• [PROMPT]
Copy, word for word, each line of the data below from the first through the line containing "Sc5Pt6Al in No.", and stop there.

• [THE DATA]
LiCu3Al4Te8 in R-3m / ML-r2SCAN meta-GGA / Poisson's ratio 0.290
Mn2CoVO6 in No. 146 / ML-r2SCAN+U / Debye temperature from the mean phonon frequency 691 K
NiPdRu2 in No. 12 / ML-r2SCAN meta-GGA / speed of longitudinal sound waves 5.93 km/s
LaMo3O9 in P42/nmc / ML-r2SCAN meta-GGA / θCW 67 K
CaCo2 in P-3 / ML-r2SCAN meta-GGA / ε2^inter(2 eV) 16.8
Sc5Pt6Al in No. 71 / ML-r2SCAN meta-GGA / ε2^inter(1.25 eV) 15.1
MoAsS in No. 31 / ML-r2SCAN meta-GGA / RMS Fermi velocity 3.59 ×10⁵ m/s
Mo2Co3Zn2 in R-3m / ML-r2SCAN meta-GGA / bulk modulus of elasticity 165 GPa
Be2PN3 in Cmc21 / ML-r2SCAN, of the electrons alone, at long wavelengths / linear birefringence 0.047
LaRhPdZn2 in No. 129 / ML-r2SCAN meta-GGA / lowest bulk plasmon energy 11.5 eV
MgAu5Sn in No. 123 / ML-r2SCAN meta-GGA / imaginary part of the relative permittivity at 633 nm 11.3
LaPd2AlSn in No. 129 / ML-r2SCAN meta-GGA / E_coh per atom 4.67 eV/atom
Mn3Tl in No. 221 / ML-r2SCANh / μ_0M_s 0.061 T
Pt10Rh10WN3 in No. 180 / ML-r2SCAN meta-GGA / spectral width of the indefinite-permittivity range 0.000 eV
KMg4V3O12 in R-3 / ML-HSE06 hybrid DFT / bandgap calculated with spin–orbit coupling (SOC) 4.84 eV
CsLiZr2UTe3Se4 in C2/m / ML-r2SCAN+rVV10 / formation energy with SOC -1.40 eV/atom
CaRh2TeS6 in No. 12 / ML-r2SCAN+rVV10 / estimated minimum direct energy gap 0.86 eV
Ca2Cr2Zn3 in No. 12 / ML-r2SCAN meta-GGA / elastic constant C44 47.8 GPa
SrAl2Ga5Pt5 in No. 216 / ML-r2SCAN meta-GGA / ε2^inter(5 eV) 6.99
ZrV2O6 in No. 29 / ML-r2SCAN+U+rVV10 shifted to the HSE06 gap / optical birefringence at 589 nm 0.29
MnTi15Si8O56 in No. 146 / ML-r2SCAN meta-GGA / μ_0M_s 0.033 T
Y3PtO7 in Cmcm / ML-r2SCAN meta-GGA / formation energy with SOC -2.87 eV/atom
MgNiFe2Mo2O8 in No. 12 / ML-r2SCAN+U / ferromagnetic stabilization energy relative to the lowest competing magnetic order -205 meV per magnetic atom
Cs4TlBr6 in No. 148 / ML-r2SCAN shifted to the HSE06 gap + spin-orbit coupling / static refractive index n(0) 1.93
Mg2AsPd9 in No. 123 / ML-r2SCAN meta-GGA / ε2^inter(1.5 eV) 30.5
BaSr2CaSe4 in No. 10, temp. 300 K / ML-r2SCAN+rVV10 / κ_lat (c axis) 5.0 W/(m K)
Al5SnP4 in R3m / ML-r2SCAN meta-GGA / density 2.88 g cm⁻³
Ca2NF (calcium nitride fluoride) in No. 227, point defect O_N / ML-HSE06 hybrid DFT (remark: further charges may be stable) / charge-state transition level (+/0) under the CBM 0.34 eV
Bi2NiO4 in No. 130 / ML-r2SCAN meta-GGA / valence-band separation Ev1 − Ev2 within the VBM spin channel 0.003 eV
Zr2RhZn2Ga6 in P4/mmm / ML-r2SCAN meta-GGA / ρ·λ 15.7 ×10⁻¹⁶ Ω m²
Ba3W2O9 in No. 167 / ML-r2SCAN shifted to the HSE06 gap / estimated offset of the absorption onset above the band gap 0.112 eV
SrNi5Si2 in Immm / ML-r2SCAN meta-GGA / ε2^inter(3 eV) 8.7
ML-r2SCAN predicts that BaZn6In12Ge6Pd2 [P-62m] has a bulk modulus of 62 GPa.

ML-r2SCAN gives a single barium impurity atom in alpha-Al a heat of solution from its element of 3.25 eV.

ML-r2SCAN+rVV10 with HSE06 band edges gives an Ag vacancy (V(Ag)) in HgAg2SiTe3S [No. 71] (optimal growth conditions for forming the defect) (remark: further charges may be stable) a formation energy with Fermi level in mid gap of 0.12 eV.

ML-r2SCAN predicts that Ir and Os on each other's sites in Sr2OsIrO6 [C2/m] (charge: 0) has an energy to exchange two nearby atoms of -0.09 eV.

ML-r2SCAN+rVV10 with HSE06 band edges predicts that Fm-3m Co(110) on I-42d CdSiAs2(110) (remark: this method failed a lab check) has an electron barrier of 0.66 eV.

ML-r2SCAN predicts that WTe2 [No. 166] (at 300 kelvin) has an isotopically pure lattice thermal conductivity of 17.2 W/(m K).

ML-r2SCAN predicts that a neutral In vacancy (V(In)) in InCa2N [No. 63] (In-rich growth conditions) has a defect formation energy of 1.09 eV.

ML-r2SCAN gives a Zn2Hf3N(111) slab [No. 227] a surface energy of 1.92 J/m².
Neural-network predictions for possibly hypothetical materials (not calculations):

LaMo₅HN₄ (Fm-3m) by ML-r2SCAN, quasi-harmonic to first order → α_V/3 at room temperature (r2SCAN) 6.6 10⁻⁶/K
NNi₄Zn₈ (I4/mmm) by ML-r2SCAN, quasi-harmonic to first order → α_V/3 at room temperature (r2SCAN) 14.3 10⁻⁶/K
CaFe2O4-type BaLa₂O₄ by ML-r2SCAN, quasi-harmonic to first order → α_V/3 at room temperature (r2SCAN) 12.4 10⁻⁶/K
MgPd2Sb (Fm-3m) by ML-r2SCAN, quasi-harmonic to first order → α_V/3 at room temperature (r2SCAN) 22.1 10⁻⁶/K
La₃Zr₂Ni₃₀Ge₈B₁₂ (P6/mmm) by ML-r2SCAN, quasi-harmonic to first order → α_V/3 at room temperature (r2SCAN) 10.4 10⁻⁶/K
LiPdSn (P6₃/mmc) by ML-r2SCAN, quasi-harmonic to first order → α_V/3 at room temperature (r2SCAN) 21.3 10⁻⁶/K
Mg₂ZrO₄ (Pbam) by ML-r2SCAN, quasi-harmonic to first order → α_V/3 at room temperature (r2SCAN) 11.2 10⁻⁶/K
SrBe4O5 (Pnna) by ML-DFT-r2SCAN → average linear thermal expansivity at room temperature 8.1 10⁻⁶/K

• [ANSWER BELOW]
LiCu3Al4Te8 in R-3m / ML-r2SCAN meta-GGA / Poisson's ratio 0.290
Mn2CoVO6 in No. 146 / ML-r2SCAN+U / Debye temperature from the mean phonon frequency 691 K
NiPdRu2 in No. 12 / ML-r2SCAN meta-GGA / speed of longitudinal sound waves 5.93 km/s
LaMo3O9 in P42/nmc / ML-r2SCAN meta-GGA / θCW 67 K
CaCo2 in P-3 / ML-r2SCAN meta-GGA / ε2^inter(2 eV) 16.8
Sc5Pt6Al in No. 71 / ML-r2SCAN meta-GGA / ε2^inter(1.25 eV) 15.1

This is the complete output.